Task to complete: Only lines with the string "minus" should be returned from the data below.

+++ Records provided

Provenance: each value below was estimated by a machine-learned model emulating the named method, and none was calculated or measured. Some random noise has been added.

Estimated pair stabilization energy (energy saved by combining two neutral defects into a neutral complex) for an extra Co atom between lattice sites and Ag substituting for Si side by side in Si (Fd-3m) (ML-HSE06): 1.4 eV.
Checked the ML-r2SCAN+rVV10 work of separation (relaxed, with the impurity staying on whichever surface gives the lower energy) for Pb(001) bonded to TaSi2(11-21) (C40 structure) with an amount of F equivalent to 1.00 ML in between (remark: this method has passed no lab check, and failed one on pairs that react) and got about 0.8 J/m2.
Going by ML-r2SCAN, the relaxed work of separation (cost per unit area of detaching the film, with the impurity on the more favourable face) for a film of NiAl(110) on WSi-ended W5Si3-type W5Si3(110) with N at 13.4 atoms per nm² at the interface (remark: not checked against measurements) should be 1.55 J/m².
With exchange and correlation described by ML-HSE06, the binding energy (drop in energy from two distant neutral defects to one neutral pair) for one F atom in place of a host Ge atom and substitutional Sr side by side in Ge (Fd-3m) is 3.7 eV.
The ML-r2SCAN prediction for the energy of segregation (dopant at the optimal interface site minus dopant in the semiconductor) of substitutional B on the Ge site at the boundary between Ge(001) and a film of WSi2 (remark: an idealized interface) is -0.65 eV.
Density functional theory with ML-HSE06 puts the incremental interstitial binding energy for germanium containing the Zn interstitial attached to a single Te4V defect (remark: all defects neutral) at 0.5 eV.
Method: ML-HSE06; property: binding energy (separated minus paired, all defects neutral); structure: Sn substituting for B adjacent to the W interstitial in BAs; value: -0.53 eV.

++++++

Expected answer:
The ML-r2SCAN prediction for the energy of segregation (dopant at the optimal interface site minus dopant in the semiconductor) of substitutional B on the Ge site at the boundary between Ge(001) and a film of WSi2 (remark: an idealized interface) is -0.65 eV.
Method: ML-HSE06; property: binding energy (separated minus paired, all defects neutral); structure: Sn substituting for B adjacent to the W interstitial in BAs; value: -0.53 eV.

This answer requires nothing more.